**Task objective**:
Show me every line in the listing that has the word "coefficient".

*** Opening of Dataset records ***

# ML estimates for real and hypothetical materials (not first-principles results)

Task: estimate the ML-r²SCAN+rVV10 with HSE06 band edges result for Ti(0001) on SnO2(100) (rutile structure).
Answer: n-SBH -0.35 eV

Q: What does ML-r²SCAN with HSE06 band edges give for a SrSi/AlN(0001̄) Schottky junction (remark: this method failed a lab check)?
A: The n-SBH is 3.10 eV.

Q: What does ML-DFT-r2SCAN give for BaAu5In3 [Cmcm]?
A: The plasma energy ħω_p is 3.81 eV.

Q: What does ML-r²SCAN+rVV10 give for melt-quenched amorphous Ge₅₄Si₈Se₁₆S₂₂ (remark: a learned potential made the glass)?
A: The density is 4.16 g cm⁻³.

Task: estimate the ML-DFT-r2SCAN result for Al₆In₅ScO₁₈ [No. 8].
Answer: hole mass 4.9 m_e

Q: What does ML-DFT-r2SCAN give for the amorphous Al₂O₃–crystalline CaN interface (remark: a learned potential made the glass)?
A: The work of adhesion W_ad for rigid separation is 2.48 J m-2.

Q: What does ML-r²SCAN+rVV10 give for Pm-3m ScPt3(100) on Pnma CaSnO3(001) (remark: this method failed a lab check)?
A: The separation work is 2.67 J m-2.

Task: estimate the ML-DFT-r2SCAN result for a (011) slab of Cd₃Zn₂Se₂O₃ [No. 71].
Answer: ionization potential (IP) 5.67 eV

Q: What does ML-DFT-r2SCAN give for the Ti_N + N_Ti antisite pair in Ti₃N₂ [No. 62] (charge: 0)?
A: The site-exchange energy for two neighboring atoms is 9.60 eV.

Q: What does ML-DFT-r2SCAN give for the (0001) surface of Mg4Al9Ga4Tc4Pd3 [P3m1]?
A: The surface energy per unit area is 1.08 J m-2.

Q: What does ML-r²SCAN+rVV10 give for Hf4H4O3N2 [P212121]?
A: The K_0 is 179 GPa.

Q: What does ML-r²SCAN with HSE06 band edges give for a substitutional Sn impurity at the In site in In₂Sr₂O₅ [No. 1] (remark: further charges may be stable)?
A: The donor level (0/+1) above E_v is 2.57 eV.

Q: What does ML-r²SCAN+rVV10 with HSE06 band edges give for TiN(001) bonded to Si₃N₄(101̄0) (α-silicon nitride type)?
A: The n-SBH is 3.55 eV.

Task: estimate the ML-DFT-r2SCAN result for Ni₂NaO₄ [No. 10].
Answer: average linear thermal expansion coefficient at 300 K 10.9 ppm/K

Task: estimate the ML-r²SCAN+rVV10 result for the CaMgP₂Se₆ bilayer (remark: this method failed a lab check).
Answer: interfacial work of separation 0.222 J m-2

Q: What does ML-r²SCAN+rVV10 give for melt-quenched amorphous (SiO₂)₀.₇₂₆(P₂O₅)₀.₁₅₉(Al₂O₃)₀.₁₁₅ (remark: a learned potential made the glass)?
A: The energy of formation is -2.83 eV/atom.

Q: What does ML-r²SCAN+rVV10 with HSE06 band edges give for Cu₃Au(111) bonded to Ga₂O₃(010) (β-gallia type)?
A: The n-SBH is 1.43 eV.

Q: What does ML-DFT-r2SCAN give for BaPt2GeGa [P21/m]?
A: The K_0 is 90 GPa.

Q: What does ML-r²SCAN+rVV10 give for melt-quenched amorphous (Al₂O₃)₀.₆₉(B₂O₃)₀.₁₈(Ta₂O₅)₀.₁₃ (remark: a learned potential made the glass)?
A: The density is 3.94 g cm⁻³.

Q: What does ML-DFT-r2SCAN give for amorphous Ta58Y25Al17 oxide (remark: a learned potential made the glass)?
A: The estimated E_g including tail states is 3.85 eV.

Task: estimate the ML-DFT-r2SCAN result for a (031) slab of YFeO₃ [No. 62].
Answer: ionization potential (IP) 5.56 eV

Q: What does ML-r²SCAN+U+rVV10 give for FeGdP₄O₁₄ [No. 4]?
A: The ΔH_f is -2.43 eV/atom.

Task: estimate the ML-r²SCAN with hybrid band edges result for a film of amorphous Mg₀.₈Al₀.₂O₁.₁ on GaN (remark: a learned potential made the glass; this method failed a lab check).
Answer: conduction band step from GaN to Mg₀.₈Al₀.₂O₁.₁ 1.25 eV

Q: What does ML-r²SCAN with HSE06 band edges give for a substitutional Ti impurity at the Ga site in AlGaP₂ [No. 115] (defect formation energy minimized over growth conditions) (remark: further charges may be stable)?
A: The defect formation enthalpy with the Fermi energy at midgap is 1.90 eV.

Task: estimate the ML-DFT-HSE06 result for a substitutional Pt impurity at the C site in WSi₁₅C₁₆ [No. 8] (remark: further charges may be stable).
Answer: donor level (0/+1) above E_v 0.80 eV

Q: What does ML-DFT-r2SCAN give for amorphous SiO2/HfO2 with an oxide layer of 75% In and 25% Ga (remark: a learned potential made the glass; this method failed a lab check; the HfO2 is largely crystalline)?
A: The V_t shift is -0.109 V.

Q: What does ML-r²SCAN+rVV10 give for Ca₅Sr₃Se₈ [No. 166]?
A: The hole mass is 0.76 m_e.

Task: estimate the ML-r²SCAN with hybrid band edges result for a film of amorphous Pr₀.₉Hf₀.₁O₁.₅₅ on 4H-SiC (remark: a learned potential made the glass; this method failed a lab check; 4f levels left out).
Answer: conduction band step from 4H-SiC to Pr₀.₉Hf₀.₁O₁.₅₅ -0.08 eV

Q: What does ML-r²SCAN+U+rVV10 give for Co₂AlMnRbCl₁₂ [No. 1]?
A: The effective mass of electrons is 20.0 m_e.

Q: What does ML-DFT-r2SCAN give for a Nb₃Ga₂/BeTe(001) Schottky junction?
A: The interfacial energy σ is 1.17 J m-2.

Task: estimate the ML-r²SCAN+rVV10 result for La₆Sb₅P [No. 12].
Answer: K_0 59 GPa

Task: estimate the ML-r²SCAN+rVV10 with HSE06 band edges result for a hexagonal Be(0001)/cubic MgAl₂O₄(100) Schottky contact (remark: this method failed a lab check).
Answer: n-SBH 2.53 eV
{"formula": "HfIrGe", "sg": "Fd-3m", "xc": "ML-r2SCAN+rVV10", "energy gain of the FM state over the most stable alternative spin configuration [meV per magnetic atom]": 4}
{"formula": "cubic Nb15CrC16", "sg": "Im-3m", "xc": "ML-DFT (r2SCAN)", "net magnetization [T]": 0.006}
{"formula": "orthorhombic CsDySiS4", "sg": "P2_12_12_1", "case": "at 300 kelvin", "xc": "ML-r2SCAN+rVV10", "90% thermal conductivity accumulation frequency [cm^-1]": 127}
{"formula": "Y4Hf3Zr9Cu6B2", "sg": "Cmmm", "xc": "ML-DFT (r2SCAN)", "g(E_F) [per eV per atom]": 0.91}
{"formula": "Mg-terminated cubic perovskite-structured KMgF3(001)–Pd(001) interface", "xc": "ML-r2SCAN+rVV10", "interfacial separation [Å]": 2.53}
{"formula": "orthorhombic Sc18Si4Tc", "sg": "Cmmm", "xc": "ML-DFT (r2SCAN)", "lowest plasma frequency ω_p [eV]": 1.18}
{"formula": "Tl2BeBr4", "sg": "P21/m", "xc": "ML-hybrid DFT (HSE06)", "estimated smallest direct band-gap energy E_g,dir [eV]": 4.32}
{"formula": "TiRuP2", "sg": "P-3m1", "xc": "ML-DFT (r2SCAN)", "reflectance at 450 nm [%]": 49.2}
{"formula": "tetragonal Ta3O2", "sg": "P4/mmm", "xc": "ML-DFT (r2SCAN)", "density ρ [g/cm3]": 14.2}
{"formula": "monoclinic Ti3Sn2O11", "sg": "C2/c", "xc": "ML-HSE06, on the structure from r2SCAN, of the electrons alone, at long wavelengths", "refractive index n": 2.11}
{"formula": "tetragonal Mn2Ca2AsSbSe", "sg": "I4mm", "xc": "ML-r2SCAN shifted to the HSE06 gap with spin–orbit coupling", "photovoltaic efficiency limit of a 0.5 μm film from direct optical transitions [%]": 17.7}
{"formula": "monoclinic Ba3Ca4ThZnTe12", "sg": "P2_1/m", "case": "(012) surface", "xc": "ML-r2SCAN+rVV10", "direction-averaged surface stress (tensile positive) [N/m]": 0.38}
{"formula": "triclinic C13H11Cl2NO3S2", "sg": "P-1", "xc": "ML-r2SCAN+rVV10 shifted to the HSE06 gap", "refractive index n (λ → ∞)": 1.87}
{"formula": "rhombohedral Ba6Ti3Mo3Rh2S10", "sg": "R-3", "xc": "ML-DFT (r2SCAN)", "phonon band centre [cm^-1]": 183}
{"formula": "monoclinic Ca2TaN3", "sg": "C2/c", "case": "(11-1) surface, from the bulk band edges", "xc": "ML-DFT (r2SCAN)", "electron affinity [eV]": 0.88}
{"formula": "orthorhombic Y3VO6", "sg": "Cmc2_1", "xc": "ML-hybrid DFT (HSE06)", "birefringence δ": 0.058}
{"formula": "trigonal BaVSbS6", "sg": "P312", "xc": "ML-r2SCAN+rVV10 shifted to the HSE06 gap", "threshold energy for direct absorption of 10 per micrometer [eV]": 1.44}
{"formula": "Sr3Ni2Sb4", "sg": "C2/m", "xc": "ML-r2SCAN+rVV10", "lightness (L*)": 71.2}
{"formula": "Li3VSe3S", "sg": "R3m", "xc": "ML-r2SCAN+rVV10 and r2SCAN", "maximum longitudinal piezoelectric stress coefficient [C/m2]": 0.10}
{"formula": "cubic Na2ThTe3", "sg": "Pa-3", "xc": "ML-r2SCAN+rVV10", "V/N [Å³ per atom]": 33.1}
{"formula": "Li5ScPtSeO9", "sg": "Cmc21", "xc": "ML-r2SCAN shifted to the HSE06 gap", "reciprocal dispersive power": 28.6}
{"formula": "KAsBrF3", "sg": "Pbca", "xc": "ML-DFT (r2SCAN)", "E_coh [eV/atom]": 3.49}
{"formula": "orthorhombic Ba3GaN3", "sg": "Cmcm", "xc": "ML-r2SCAN shifted to the HSE06 gap", "long-wavelength birefringence": 0.38}
{"formula": "trigonal CsPtAtO6", "sg": "P312", "xc": "ML-DFT (r2SCAN)", "hole mass parallel to the c-axis [m_0]": 17.4}
{"formula": "tetragonal CsAu2In2", "sg": "I4/mmm", "xc": "ML-DFT (r2SCAN)", "density of states at the Fermi energy [per eV per atom]": 0.458}
{"formula": "Sr3HfBi3AsO12", "sg": "Cm", "xc": "ML-r2SCAN shifted to the HSE06 gap", "reciprocal dispersive power": 17.9}
{"formula": "monoclinic HfYMnSi2", "sg": "C2/m", "xc": "ML-DFT (r2SCAN)", "elastic constant C33 [GPa]": 223}
{"formula": "amorphous indium zinc tin oxide (Zn/(In+Zn+Sn) = 0.33, Sn/(In+Zn+Sn) = 0.31)", "xc": "ML-r2SCAN+rVV10", "remark": "a learned potential made the glass", "mean cationic coordination number ⟨CN⟩": 5.30}
{"formula": "CaLaAlSi3Rh4", "sg": "P-4m2", "xc": "ML-DFT (r2SCAN)", "plasmonic FOM (−Re ε/Im ε) at 633 nm": 0.16}
{"formula": "monoclinic AuGaSb2", "sg": "P2/m", "xc": "ML-r2SCAN+rVV10", "reflectance at 633 nm [%]": 68.7}
{"formula": "orthorhombic Sr6Co3Ag8Bi9", "sg": "Immm", "xc": "ML-r2SCAN+rVV10", "density of states at the Fermi energy [per eV per atom]": 0.271}
{"formula": "orthorhombic CaLaAu3", "sg": "Cmcm", "xc": "ML-DFT (r2SCAN)", "v_m [km s⁻¹]": 1.48}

ML-HSE06 on a learned potential's paths gives Al vacancy (V$_{\mathrm{Al}}$) diffusion in Al$_{16}$Ni$_7$O$_{32}$Zn in Cm, #8 (ion charge: 2, path: the easiest) a migration barrier of 1.62 eV.
ML-r²SCAN on a learned potential's paths gives diffusion of interstitial Ga in BiGa$_{16}$La$_6$ in Im$\bar{3}$m, #229 (path: the easiest) a migration barrier of 0.32 eV.
ML-r²SCAN on a learned potential's paths predicts that Ca migration by the vacancy mechanism in CaFe2O4 in Pnma (charge: 2, path: the easiest) has a migration barrier of 1.01 eV.
ML-r²SCAN on a learned potential's paths predicts that diffusion of interstitial Sr in Hf$_7$O$_{16}$Sr$_2$ in R$\bar{3}$, #148 (ion charge: 2, path: the easiest) has a migration barrier of 1.63 eV.
ML-r²SCAN on a learned potential's paths gives C vacancy (V$_{\mathrm{C}}$) diffusion in CTi$_2$ in P4$_2$/mnm, #136 (path: the easiest) a migration barrier of 3.38 eV.
ML-HSE06 on a learned potential's paths gives Ag diffusing interstitially in La<sub>3</sub>AgGeS<sub>7</sub> in P6<sub>3</sub>, No. 173 (ion charge: 1, path: the easiest) a migration barrier of 0.25 eV.
ML-HSE06 on a learned potential's paths predicts that Ca vacancy (V$_{\mathrm{Ca}}$) diffusion in CaP$_2$Si in I$\bar{4}$2d, #122 (ion charge: 2, path: the easiest) has a migration barrier of 0.57 eV.
ML-r²SCAN on a learned potential's paths predicts that Co vacancy (V$_{\mathrm{Co}}$) diffusion in Co$_4$PrSi in P6/mmm, #191 (path: the easiest) has a migration barrier of 1.20 eV.
ML-r²SCAN on a learned potential's paths predicts that diffusion of interstitial Mg in AgIn$_{12}$La$_3$Mg$_4$Sc$_4$ in P4/mmm, #123 (path: the easiest) has a migration barrier of 0.42 eV.
ML-HSE06 on a learned potential's paths predicts that Be vacancy (V$_{\mathrm{Be}}$) diffusion in B$_{31}$BeN$_{31}$O in R3m, #160 (ion charge: 3, path: the easiest) has a migration barrier of 3.45 eV.
ML-r²SCAN on a learned potential's paths predicts that Pd vacancy (V$_{\mathrm{Pd}}$) diffusion in Pd$_5$ScSn in P4/mmm, #123 (path: the easiest) has a migration barrier of 0.97 eV.
ML-HSE06 on a learned potential's paths gives Be migration by the interstitial mechanism in Be4HfTi3O12 in I4mm (charge: 2, path: the easiest) a migration barrier of 0.97 eV.
ML-r²SCAN on a learned potential's paths predicts that Te vacancy (V$_{\mathrm{Te}}$) diffusion in In$_2$Te$_3$ in Ia$\bar{3}$, #206 (ion charge: -2, path: the easiest) has a migration barrier of 0.88 eV.
ML-r²SCAN+rVV10 on a learned potential's paths gives Se migration by the interstitial mechanism in WMoSe4 in P-6m2 (path: the easiest) a migration barrier of 0.34 eV.
ML-HSE06 on a learned potential's paths gives Ag migration by the vacancy mechanism in Ag3VS4 in Pmn21 (charge: 2, path: the easiest) a migration barrier of 0.26 eV.
ML-r²SCAN on a learned potential's paths gives S vacancy (V$_{\mathrm{S}}$) diffusion in C$_7$H$_5$KOS in C2/c, #15 (ion charge: 2, path: the easiest) a migration barrier of 1.03 eV.
ML-r²SCAN on a learned potential's paths predicts that S vacancy (V$_{\mathrm{S}}$) diffusion in CdS$_4$Sc$_5$ in I4/m, #87 (path: the easiest) has a migration barrier of 2.64 eV.
ML-r²SCAN on a learned potential's paths predicts that Ba vacancy (V$_{\mathrm{Ba}}$) diffusion in Ba$_2$F$_2$Mn$_2$OS$_2$ in I4/mmm, #139 (ion charge: 2, path: the easiest) has a migration barrier of 1.73 eV.
ML-r²SCAN on a learned potential's paths predicts that P migration by the interstitial mechanism in CoP3 in Im-3 (charge: 3, path: the easiest) has a migration barrier of 1.07 eV.
ML-HSE06 on a learned potential's paths predicts that diffusion of interstitial Li in CuLi$_2$N$_4$O$_{12}$ in P2$_1$/c, #14 (ion charge: 1, path: the easiest) has a migration barrier of 0.47 eV.
ML-r²SCAN on a learned potential's paths gives Al migration by the vacancy mechanism in Ti2AlC in P63/mmc (path: the easiest) a migration barrier of 0.87 eV.
ML-r²SCAN on a learned potential's paths predicts that Al vacancy (V$_{\mathrm{Al}}$) diffusion in Ag$_3$Al$_4$AuSr$_2$ in P$\bar{4}$m2, #115 (path: the easiest) has a migration barrier of 1.15 eV.
ML-r²SCAN on a learned potential's paths gives Co migration by the interstitial mechanism in ZnCdGa7Co7As4 in P4/mmm (path: the easiest) a migration barrier of 1.03 eV.
ML-r²SCAN on a learned potential's paths predicts that C vacancy (V$_{\mathrm{C}}$) diffusion in CFeHf$_2$ in P6$_3$/mmc, #194 (path: the easiest) has a migration barrier of 2.95 eV.
ML-r²SCAN on a learned potential's paths gives S vacancy (V$_{\mathrm{S}}$) diffusion in In$_3$S$_4$ in Fd$\bar{3}$m, #227 (path: the easiest) a migration barrier of 0.87 eV.
ML-r²SCAN+rVV10 on a learned potential's paths gives F migration by the interstitial mechanism in CsPbSe2F in P21/m (charge: -1, path: the easiest) a migration barrier of 0.35 eV.
ML-r²SCAN on a learned potential's paths gives O vacancy (V$_{\mathrm{O}}$) diffusion in BGeO$_5$Y in C2/c, #15 (ion charge: -2, path: the easiest) a migration barrier of 0.78 eV.
ML-r²SCAN on a learned potential's paths predicts that Pa migration by the interstitial mechanism in Bi3Th4PaO15 in R3m (charge: 2, path: the easiest) has a migration barrier of 1.93 eV.
ML-r²SCAN+rVV10 on a learned potential's paths predicts that Bi vacancy (V$_{\mathrm{Bi}}$) diffusion in Bi$_2$Te$_3$ in R$\bar{3}$m, #166 (ion charge: 3, path: the easiest) has a migration barrier of 1.41 eV.
ML-r²SCAN+rVV10 on a learned potential's paths gives Ga migration by the vacancy mechanism in Y2Sc2CrGa3Te12 in C2/c (charge: 3, path: the easiest) a migration barrier of 1.14 eV.
ML-r²SCAN on a learned potential's paths gives diffusion of interstitial La in AgIrLa$_2$ in P2$_1$/m, #11 (path: the easiest) a migration barrier of 0.48 eV.
ML-r²SCAN on a learned potential's paths gives diffusion of interstitial vanadium in AcO$_4$V in I4$_1$/a, #88 (ion charge: 2, path: the easiest) a migration barrier of 1.04 eV.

*** Close of Dataset records ***

**Exercise solution**:
Answer: average linear thermal expansion coefficient at 300 K 10.9 ppm/K
{"formula": "Li3VSe3S", "sg": "R3m", "xc": "ML-r2SCAN+rVV10 and r2SCAN", "maximum longitudinal piezoelectric stress coefficient [C/m2]": 0.10}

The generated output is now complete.